Task brief - Filter these entries so that only lines with the word "relative" remain.

*** Opening of Data for review ***

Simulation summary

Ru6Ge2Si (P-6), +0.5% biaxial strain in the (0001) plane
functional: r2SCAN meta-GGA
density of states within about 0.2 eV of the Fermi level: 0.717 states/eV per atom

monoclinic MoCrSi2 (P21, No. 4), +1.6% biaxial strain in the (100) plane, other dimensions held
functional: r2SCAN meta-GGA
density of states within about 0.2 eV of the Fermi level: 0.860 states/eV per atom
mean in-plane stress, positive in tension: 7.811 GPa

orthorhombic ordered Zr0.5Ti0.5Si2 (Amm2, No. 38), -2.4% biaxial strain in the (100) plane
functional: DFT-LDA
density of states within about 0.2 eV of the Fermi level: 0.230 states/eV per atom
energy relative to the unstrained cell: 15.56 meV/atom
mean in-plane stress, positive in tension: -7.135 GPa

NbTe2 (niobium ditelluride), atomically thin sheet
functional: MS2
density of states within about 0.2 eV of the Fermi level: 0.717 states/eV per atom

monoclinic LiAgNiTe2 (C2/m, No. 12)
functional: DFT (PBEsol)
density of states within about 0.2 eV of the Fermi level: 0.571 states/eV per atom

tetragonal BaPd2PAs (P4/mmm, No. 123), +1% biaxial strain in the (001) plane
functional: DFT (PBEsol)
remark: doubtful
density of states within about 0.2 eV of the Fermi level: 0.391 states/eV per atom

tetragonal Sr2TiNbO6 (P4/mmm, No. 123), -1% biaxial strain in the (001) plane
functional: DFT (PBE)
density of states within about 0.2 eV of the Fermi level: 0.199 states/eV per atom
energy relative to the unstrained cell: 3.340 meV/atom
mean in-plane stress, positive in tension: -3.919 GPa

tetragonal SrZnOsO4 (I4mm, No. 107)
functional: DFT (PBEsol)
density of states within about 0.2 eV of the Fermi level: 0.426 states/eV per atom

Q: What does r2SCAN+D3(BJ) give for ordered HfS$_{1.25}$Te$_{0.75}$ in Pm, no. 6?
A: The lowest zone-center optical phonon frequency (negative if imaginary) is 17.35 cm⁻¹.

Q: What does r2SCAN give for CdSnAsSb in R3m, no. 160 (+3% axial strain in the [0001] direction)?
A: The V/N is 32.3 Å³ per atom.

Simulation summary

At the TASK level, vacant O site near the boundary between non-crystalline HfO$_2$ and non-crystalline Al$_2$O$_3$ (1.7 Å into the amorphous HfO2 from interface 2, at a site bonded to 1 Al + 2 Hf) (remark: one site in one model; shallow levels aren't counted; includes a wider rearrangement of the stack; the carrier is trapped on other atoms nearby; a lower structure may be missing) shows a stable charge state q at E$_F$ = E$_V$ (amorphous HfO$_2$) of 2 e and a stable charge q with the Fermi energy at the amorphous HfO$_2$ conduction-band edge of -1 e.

*** Close of Data for review ***

Answer space -
energy relative to the unstrained cell: 15.56 meV/atom
energy relative to the unstrained cell: 3.340 meV/atom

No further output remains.